▸ **Assignment**: Look through the material below. Copy every line with the string "modified" in it.

--------------------------------

GaAlB2O6 [R-3, rhombohedral], temperature: 300, grain: 20, mass of: Ga, mass: 45.0
functional: Boltzmann equation in r2SCAN, with Ga's mass set to 45
average lattice thermal conductivity at 300 K for a grain size of 20 nm (BTE, r2SCAN, atomic mass of one element modified): 9.93 W/m·K

AlC2P [I-42d], temperature: 300, grain: 20, mass of: P, mass: 14.8
functional: Boltzmann equation in r2SCAN, with P's mass set to 14.8
average lattice thermal conductivity at 300 K for a grain size of 20 nm (BTE, r2SCAN, atomic mass of one element modified): 18.86 W/m·K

--------------------------------

▸ **Result of this task**:
average lattice thermal conductivity at 300 K for a grain size of 20 nm (BTE, r2SCAN, atomic mass of one element modified): 9.93 W/m·K
average lattice thermal conductivity at 300 K for a grain size of 20 nm (BTE, r2SCAN, atomic mass of one element modified): 18.86 W/m·K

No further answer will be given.